EXERCISE BRIEF |
When you reach the line that has "Approximate values from" in the material below, reproduce it and each line after it exactly, through the last one.

DATA FOR THE TASK |
compound, symmetry, functional, remark, result
C₈H₁₅N₅O₈, P1̄, ML-r2SCAN with spin–orbit coupling, -, SOC-corrected r2SCAN band gap 3.21 eV
Zr(0001) coating on RuO₂(100) (rutile structure), -, ML-r2SCAN+rVV10, this method failed a lab check, contact angle θ 2 degrees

Approximate values from a learned model for known or invented materials

ML-r²SCAN run on barium orthotitanate (Ba₂TiO₄) in I4/mmm, Ba_Ti + Ti_Ba antisite pair, charge: 0 finished: energy to exchange two nearby atoms = 6.57 eV
ML-r²SCAN run on CeNiIn in P-62m, Ce_Ni + Ni_Ce antisite pair, charge: 0 finished: energy to exchange two nearby atoms = 2.60 eV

SOLUTION |
Approximate values from a learned model for known or invented materials

ML-r²SCAN run on barium orthotitanate (Ba₂TiO₄) in I4/mmm, Ba_Ti + Ti_Ba antisite pair, charge: 0 finished: energy to exchange two nearby atoms = 6.57 eV
ML-r²SCAN run on CeNiIn in P-62m, Ce_Ni + Ni_Ce antisite pair, charge: 0 finished: energy to exchange two nearby atoms = 2.60 eV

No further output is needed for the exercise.